Your answer consists of the lines in the data that contain "band". Copy each of them.

***** Listed entries

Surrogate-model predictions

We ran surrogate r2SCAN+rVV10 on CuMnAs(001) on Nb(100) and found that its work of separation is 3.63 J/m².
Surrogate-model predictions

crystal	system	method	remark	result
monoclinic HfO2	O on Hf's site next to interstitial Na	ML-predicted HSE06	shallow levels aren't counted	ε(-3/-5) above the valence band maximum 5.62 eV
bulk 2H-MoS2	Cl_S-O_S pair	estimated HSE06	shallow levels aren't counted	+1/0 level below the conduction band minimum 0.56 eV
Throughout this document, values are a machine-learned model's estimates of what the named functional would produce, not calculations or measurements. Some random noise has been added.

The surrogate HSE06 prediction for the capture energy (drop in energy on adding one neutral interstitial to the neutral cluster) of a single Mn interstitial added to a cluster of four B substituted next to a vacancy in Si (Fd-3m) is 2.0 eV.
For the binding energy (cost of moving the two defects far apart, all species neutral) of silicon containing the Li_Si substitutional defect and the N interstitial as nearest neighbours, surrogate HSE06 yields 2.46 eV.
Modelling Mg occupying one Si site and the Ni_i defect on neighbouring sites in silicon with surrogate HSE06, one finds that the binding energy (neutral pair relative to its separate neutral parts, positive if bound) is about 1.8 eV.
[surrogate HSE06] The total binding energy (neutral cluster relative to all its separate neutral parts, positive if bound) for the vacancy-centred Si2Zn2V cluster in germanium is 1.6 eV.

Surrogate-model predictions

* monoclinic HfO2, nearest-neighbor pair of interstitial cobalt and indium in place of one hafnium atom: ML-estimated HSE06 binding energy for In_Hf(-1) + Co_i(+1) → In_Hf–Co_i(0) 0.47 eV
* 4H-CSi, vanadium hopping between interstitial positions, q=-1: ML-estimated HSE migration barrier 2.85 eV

**********

Exercise result:
monoclinic HfO2	O on Hf's site next to interstitial Na	ML-predicted HSE06	shallow levels aren't counted	ε(-3/-5) above the valence band maximum 5.62 eV
bulk 2H-MoS2	Cl_S-O_S pair	estimated HSE06	shallow levels aren't counted	+1/0 level below the conduction band minimum 0.56 eV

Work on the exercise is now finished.